Instructions for the task = Nothing below is to be printed except the lines between the line holding "O -4.998 3.976 -8.237" and the line holding "Sc 1.381 6.87 -5.533", inclusive, each exactly as it appears.
########
Relaxed point defects in Sc3IrO6 (R-3)

Each is one defect in a periodic cell, named by the atoms that it adds and removes. Nearby atoms may have rearranged, and its site needn't be the most stable one. Unless it was free, the lattice is the bulk crystal's, which may come from another functional.

O in place of one Sc atom (Ir8O49Sc23, charge -5), loosely relaxed in r2SCAN:
80
Lattice="0 0 -10.3668 -8.8506 5.1099 -3.4556 8.8506 5.1099 -3.4556" pbc="T T T"
O 0.562 8.819 -15.919
Sc -1.396 8.546 -15.188
O 2.609 7.845 -14.507
O -5.254 4.208 -13.139
O 3.729 4.22 -13.133
O -1.07 8.731 -13.121
O 7.254 5.162 -12.75
O 0.591 3.673 -12.463
O -1.589 5.286 -12.509
Sc -3.689 5.551 -12.5
Sc 5.34 5.708 -12.51
O 0.907 6.315 -12.548
Sc 2.264 7.982 -12.515
Ir 4.476 2.6 -12.078
Ir -0.041 10.161 -11.959
Sc -0.852 7.122 -11.761
O -2.95 7.439 -11.765
Sc -1.345 3.394 -11.66
Sc 2.193 4.827 -11.725
Sc -6.975 5.146 -11.671
O -5.33 6.434 -11.745
O 3.468 6.45 -11.73
O 2.756 2.966 -11.062
O -3.396 3.991 -11.051
O 5.501 4.113 -11.077
O 0.774 8.413 -11.068
Ir 4.38 7.642 -10.342
O 1.406 1.23 -9.98
O -1.009 3.909 -9.784
O 1.715 5.099 -9.765
O -0.997 6.747 -9.765
O -7.099 4.846 -9.54
Sc 0.706 8.112 -9.066
Sc -2.97 4.216 -9.023
Sc 5.756 4.285 -9.04
O -3.93 6.187 -9.011
O 4.912 6.203 -8.961
Sc 2.042 2.892 -8.921
O 2.862 7.782 -8.941
Ir -0.003 5.277 -8.64
O -2.979 2.376 -8.281
O 3.834 3.936 -8.325
O -1.089 8.906 -8.283
O -5.031 3.986 -8.203
Sc 2.897 5.822 -8.165
Sc -5.882 5.917 -8.154
Sc -2.364 7.299 -8.249
O 1.077 1.734 -7.566
O -1.817 5.3 -7.586
O 1.254 4.224 -7.451
O 6.944 5.18 -7.53
O 0.957 6.754 -7.53
Ir 0.002 10.144 -7.065
Ir 4.378 2.531 -6.92
O 3.344 6.173 -6.187
O -2.592 7.446 -6.211
O -5.457 6.217 -6.125
O -0.911 1.506 -5.964
Sc 0.723 2.846 -5.937
Sc -2.173 5.418 -5.563
O 2.869 2.715 -5.52
O -3.53 3.783 -5.546
O 5.28 3.763 -5.534
Sc 6.604 5.421 -5.545
Sc 1.377 6.852 -5.525
Ir 4.375 7.686 -5.198
O -7.374 4.8 -5.047
O -0.937 3.874 -4.921
Sc -2.309 2.216 -4.778
Sc -5.301 4.537 -4.762
Sc 3.536 4.568 -4.759
O -0.591 6.545 -4.794
O 1.539 4.931 -4.72
O 5.122 6.056 -4.175
O 1.043 1.437 -4.052
O -3.666 6.015 -4.143
Ir -0.037 5.063 -3.49
O -2.648 2.398 -2.745
Sc 1.434 1.748 -1.902
O -0.615 1.388 -1.429

O in place of one Sc atom (Ir8O49Sc23, charge -2, atomic moments summing to 0.9 μB), loosely relaxed in r2SCAN:
80
Lattice="0 0 -10.3668 -8.8506 5.1099 -3.4556 8.8506 5.1099 -3.4556" pbc="T T T"
O 0.569 8.746 -15.938
Ir -4.447 7.651 -15.532
Sc -1.391 8.469 -15.137
O 2.593 7.769 -14.525
O -5.213 4.206 -13.12
O 3.666 4.159 -13.148
O -1.032 8.672 -13.105
O 7.227 5.089 -12.739
O 0.545 3.658 -12.494
O -1.606 5.317 -12.531
Sc -3.677 5.629 -12.458
Sc 5.277 5.652 -12.51
O 0.914 6.268 -12.5
Sc 2.248 7.939 -12.492
Ir -0.006 10.155 -12.018
Sc -1.402 3.424 -11.71
Sc -6.688 4.743 -11.666
Sc 2.172 4.732 -11.732
O -5.44 6.441 -11.663
O 3.43 6.398 -11.705
Sc -0.803 7.087 -11.677
O -2.873 7.425 -11.659
O 2.585 2.724 -11.06
O -3.433 4.027 -11.051
O 5.484 4.028 -11.073
O 0.782 8.438 -11.054
Ir -4.446 7.646 -10.361
Ir 4.377 7.633 -10.371
O -1.088 4.14 -9.863
O -7.091 4.903 -9.654
O 1.736 4.952 -9.737
O -0.715 6.684 -9.596
O 1.11 1.046 -9.245
Sc 5.811 4.249 -9.052
Sc 0.806 8.177 -9.055
Sc 2.056 2.889 -8.963
Sc -3.023 4.212 -8.996
O -3.864 6.231 -8.956
O 4.992 6.192 -9.029
O 2.88 7.826 -8.926
Ir 0.069 5.018 -8.538
O 3.905 3.888 -8.383
O -3.026 2.333 -8.342
O -0.971 9.021 -8.284
O -5.072 3.976 -8.233
Sc 3.033 5.831 -8.213
Sc -5.855 5.931 -8.227
Sc -2.262 7.321 -8.22
O 0.078 3.055 -8.005
O 7.013 5.222 -7.57
O -1.752 5.261 -7.568
O 0.862 6.694 -7.62
O 1.64 4.466 -7.334
Ir -0.021 10.205 -6.908
O -5.49 6.171 -6.189
O 3.371 6.185 -6.21
O -2.651 7.44 -6.21
O -0.74 1.522 -6.069
Sc 0.687 3.065 -5.955
O 2.818 2.713 -5.616
O -3.507 3.762 -5.58
Sc -2.204 5.409 -5.562
Sc 6.62 5.452 -5.58
Sc 1.356 6.75 -5.592
O 5.354 3.754 -5.542
Ir 4.401 7.659 -5.198
Sc -2.227 2.184 -4.853
O -0.934 3.883 -4.912
Sc 3.556 4.542 -4.796
Sc -5.244 4.572 -4.773
O -7.356 4.897 -4.811
O -0.598 6.512 -4.829
O 1.517 4.868 -4.732
O 5.116 6.011 -4.182
O 1.039 1.434 -4.129
O -3.692 6.004 -4.126
Ir -0.046 5.07 -3.484
O -2.635 2.394 -2.787
Sc 1.339 1.724 -2.148
O -0.618 1.434 -1.316

O in place of one Sc atom (Ir8O49Sc23, charge -4, atomic moments summing to 0.9 μB), loosely relaxed in r2SCAN:
80
Lattice="0 0 -10.3668 -8.8506 5.1099 -3.4556 8.8506 5.1099 -3.4556" pbc="T T T"
O 0.545 8.864 -15.898
Sc -1.404 8.518 -15.154
O 2.601 7.892 -14.507
O -5.26 4.217 -13.141
O 3.693 4.2 -13.133
O -1.075 8.734 -13.115
O 7.243 5.141 -12.765
O 0.571 3.667 -12.512
O -1.581 5.292 -12.519
Sc -3.671 5.552 -12.518
Sc 5.296 5.689 -12.509
O 0.925 6.289 -12.53
Sc 2.279 7.942 -12.487
Ir -4.475 2.586 -12.108
Ir 4.43 2.57 -12.089
Ir -0.051 10.161 -11.976
O -5.306 6.426 -11.755
Sc -0.845 7.121 -11.761
O -2.944 7.437 -11.769
Sc -1.357 3.412 -11.66
Sc 2.178 4.763 -11.711
O 3.467 6.404 -11.712
Sc -6.883 5.065 -11.553
O 2.647 2.799 -11.087
O -3.389 3.999 -11.052
O 5.479 4.078 -11.084
O 0.777 8.419 -11.076
Ir -4.456 7.645 -10.375
Ir 4.385 7.636 -10.36
O -0.994 3.924 -9.792
O 1.737 5.068 -9.761
O -0.973 6.787 -9.759
O 1.179 1.171 -9.693
O -7.099 4.796 -9.493
Sc 0.735 8.119 -9.09
Sc -2.949 4.209 -9.019
Sc 5.744 4.282 -9.044
O -3.886 6.197 -9.018
O 4.901 6.205 -8.972
O 2.86 7.81 -8.967
Sc 2.05 2.872 -8.866
Ir 0.009 5.294 -8.654
O -2.972 2.347 -8.299
O 3.83 3.937 -8.317
Sc -2.339 7.327 -8.251
O -1.021 8.972 -8.296
O -4.998 3.976 -8.237
Sc 2.903 5.836 -8.174
Sc -5.832 5.911 -8.206
O 6.935 5.201 -7.554
O -1.796 5.33 -7.595
O 1.228 4.215 -7.465
O 0.966 6.772 -7.534
O 1.226 1.713 -7.421
Ir -0.037 10.191 -7.008
O -5.475 6.183 -6.173
O 3.343 6.189 -6.193
O -2.618 7.48 -6.213
O -0.899 1.523 -5.977
Sc 0.74 2.887 -5.906
O -3.532 3.795 -5.582
Sc -2.176 5.427 -5.581
Sc 6.591 5.45 -5.581
O 2.91 2.741 -5.491
O 5.308 3.78 -5.543
Sc 1.381 6.87 -5.533
O -7.399 4.839 -4.956
O -0.953 3.894 -4.918
Sc -2.313 2.227 -4.804
Sc -5.289 4.55 -4.772
Sc 3.542 4.581 -4.764
O -0.592 6.565 -4.81
O 1.535 4.944 -4.747
O -3.676 6.006 -4.164
O 5.119 6.059 -4.17
O 1.048 1.443 -4.112
Ir -0.036 5.081 -3.503
O -2.654 2.403 -2.756
Sc 1.377 1.74 -2.106
O -0.614 1.406 -1.421

O in place of one Ir atom (Ir7O49Sc24, charge -3), loosely relaxed in r2SCAN:
80
Lattice="0 0 -10.3668 -8.8506 5.1099 -3.4556 8.8506 5.1099 -3.4556" pbc="T T T"
O 0.525 8.766 -15.967
Ir 4.369 7.666 -15.529
Sc -1.411 8.497 -15.117
O 2.514 7.736 -14.567
Ir -0.029 5.113 -13.804
Ir 8.806 5.123 -13.827
O -1.155 8.578 -13.177
O -5.197 4.205 -13.133
O 3.608 4.208 -13.11
O 7.281 5.339 -12.469
Sc 5.189 5.636 -12.478
Sc -3.607 5.662 -12.48
O 0.959 6.347 -12.52
Sc 2.255 8.081 -12.481
O 0.535 3.731 -12.391
O -1.529 5.356 -12.43
Ir 4.4 2.577 -12.073
O -5.37 6.54 -11.878
Sc -6.711 4.794 -11.827
Sc -1.413 3.421 -11.668
Sc 2.141 4.839 -11.682
O 3.447 6.481 -11.702
Sc -0.729 7.245 -11.692
O -2.891 7.445 -11.65
O 2.591 2.77 -11.066
O -3.432 4.061 -11.055
O 5.418 4.092 -11.07
O 0.886 8.378 -10.975
Ir 4.402 7.639 -10.287
O -5.856 4.896 -10.016
O -7.32 4.954 -9.67
O 1.774 4.993 -9.658
O -1.135 3.66 -9.644
O -0.837 6.759 -9.628
O 0.901 1.253 -9.034
Sc 2.22 2.921 -9.046
Sc 5.884 4.244 -8.998
Sc -3.18 4.31 -9.013
O 4.996 6.181 -8.997
O -3.885 6.274 -8.951
Sc 0.789 8.159 -9.036
O 2.911 7.866 -8.895
Ir -0.045 5.113 -8.629
O -2.986 2.366 -8.283
O 3.836 3.98 -8.27
O -0.986 9.005 -8.254
Sc -0.863 2.079 -8.209
Sc 3.07 5.92 -8.215
Sc -5.93 5.997 -8.189
Sc -2.288 7.338 -8.215
O -5.043 4.018 -8.022
O 0.762 3.477 -7.622
O -1.855 5.242 -7.593
O 1.028 6.563 -7.607
O 6.859 5.26 -7.507
Ir 4.391 2.547 -6.916
O -0.909 1.813 -6.268
O -5.47 6.187 -6.167
O 3.361 6.154 -6.192
O -2.652 7.482 -6.191
O 2.836 2.759 -5.616
Sc 0.683 2.985 -5.565
Sc -2.206 5.389 -5.565
Sc 6.621 5.439 -5.577
Sc 1.306 6.786 -5.583
O -3.5 3.738 -5.488
O 5.303 3.743 -5.502
Sc -2.247 2.115 -4.754
Sc -5.247 4.608 -4.783
Sc 3.545 4.569 -4.773
O -7.349 4.909 -4.8
O 1.466 4.856 -4.824
O -0.619 6.502 -4.837
O -1.004 3.882 -4.731
O 1.101 1.673 -4.055
O -3.671 6.035 -4.143
O 5.107 6.015 -4.137
O -2.653 2.436 -2.696
Sc 1.33 1.754 -2.114
O -0.626 1.458 -1.332

O in place of one Ir atom (Ir7O49Sc24, charge -5), loosely relaxed in r2SCAN:
80
Lattice="0 0 -10.3668 -8.8506 5.1099 -3.4556 8.8506 5.1099 -3.4556" pbc="T T T"
O 0.577 8.768 -16.026
Sc -1.36 8.676 -15.446
O 2.574 7.837 -14.554
O 5.036 6.173 -14.526
Ir 0.023 5.167 -13.825
O 3.654 4.132 -13.154
O -5.252 4.294 -13.161
O -0.918 8.672 -13.114
O 0.628 3.736 -12.483
O -1.532 5.357 -12.514
Sc -3.64 5.649 -12.528
Sc 5.408 5.578 -12.464
Sc 2.29 7.989 -12.547
O 0.997 6.324 -12.447
Ir -4.476 2.645 -12.129
Sc -6.84 4.842 -11.823
O 3.519 6.437 -11.783
O -2.89 7.516 -11.785
Sc -1.316 3.404 -11.726
Sc 2.245 4.757 -11.714
O -5.351 6.476 -11.749
Sc -0.785 7.154 -11.693
O 7.147 5.425 -11.26
O 2.583 2.679 -11.057
O 5.327 3.853 -11.1
O -3.381 4.101 -11.102
O 0.844 8.547 -11.088
O -0.849 6.53 -9.77
O -1.001 3.619 -9.696
O 1.859 4.948 -9.688
O -7.028 4.96 -9.716
Sc 5.994 4.339 -9.227
Sc -2.983 4.34 -9.11
O 5.075 6.249 -9.065
O 3 7.81 -9.062
Sc 2.243 2.884 -9.01
O -3.836 6.269 -9.036
Sc 0.882 8.235 -9.034
O 0.924 1.328 -8.939
Ir 0.039 5.078 -8.661
O -0.919 8.832 -8.737
Ir -8.817 5.113 -8.609
O -2.876 2.45 -8.417
O -4.964 3.984 -8.34
O 3.918 4.015 -8.31
Sc -5.784 5.947 -8.284
Sc 3.119 5.925 -8.252
Sc -2.239 7.405 -8.262
Sc -0.766 2.026 -8.12
O 1.071 6.589 -7.668
O -1.745 5.246 -7.633
O 7.073 5.31 -7.578
O 0.86 3.551 -7.499
Ir -4.352 2.543 -6.992
Ir 4.449 2.601 -6.944
O -5.429 6.053 -6.308
O -2.722 7.279 -6.257
O 3.363 6.247 -6.248
O -0.63 1.766 -6.052
O 2.929 2.789 -5.559
O -3.412 3.726 -5.61
Sc -2.158 5.406 -5.609
Sc 1.322 6.897 -5.627
Sc 0.862 3.117 -5.501
O 5.317 3.808 -5.547
Sc 6.797 5.352 -5.176
Ir -4.487 7.556 -5.237
O -7.222 4.834 -4.859
O -0.599 6.55 -4.867
O -0.927 3.918 -4.751
Sc -5.216 4.557 -4.839
Sc 3.656 4.684 -4.755
O 1.568 4.963 -4.787
Sc -2.209 2.191 -4.68
O -3.662 5.951 -4.185
O 1.093 1.495 -4.111
O 6.741 4.61 -3.237
O -2.664 2.504 -2.738
Sc 1.317 1.604 -2.036
O -0.563 1.539 -1.387

Sc in place of one O atom (Ir8O47Sc25, charge +1), loosely relaxed in r2SCAN:
80
Lattice="0 0 -10.3668 -8.8506 5.1099 -3.4556 8.8506 5.1099 -3.4556" pbc="T T T"
O 0.574 8.771 -16.023
Ir -4.345 7.708 -15.508
Sc -1.319 8.562 -15.244
O 2.578 7.779 -14.565
O 4.877 6.112 -14.332
Ir -0.022 5.097 -13.765
O -5.159 4.243 -13.169
O -1.051 8.708 -13.202
O 3.578 4.189 -13.019
O 7.264 5.364 -12.717
Sc 2.312 8.073 -12.556
Sc -3.628 5.669 -12.468
O 0.961 6.372 -12.474
O 0.58 3.65 -12.387
O -1.529 5.35 -12.395
Sc 5.169 5.644 -12.366
Ir -4.464 2.601 -12.053
Sc -6.699 4.796 -11.824
O -5.352 6.526 -11.762
Sc -0.789 7.167 -11.712
Sc -1.36 3.48 -11.628
Sc 2.142 4.893 -11.601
########
Exercise response =
O -4.998 3.976 -8.237
Sc 2.903 5.836 -8.174
Sc -5.832 5.911 -8.206
O 6.935 5.201 -7.554
O -1.796 5.33 -7.595
O 1.228 4.215 -7.465
O 0.966 6.772 -7.534
O 1.226 1.713 -7.421
Ir -0.037 10.191 -7.008
O -5.475 6.183 -6.173
O 3.343 6.189 -6.193
O -2.618 7.48 -6.213
O -0.899 1.523 -5.977
Sc 0.74 2.887 -5.906
O -3.532 3.795 -5.582
Sc -2.176 5.427 -5.581
Sc 6.591 5.45 -5.581
O 2.91 2.741 -5.491
O 5.308 3.78 -5.543
Sc 1.381 6.87 -5.533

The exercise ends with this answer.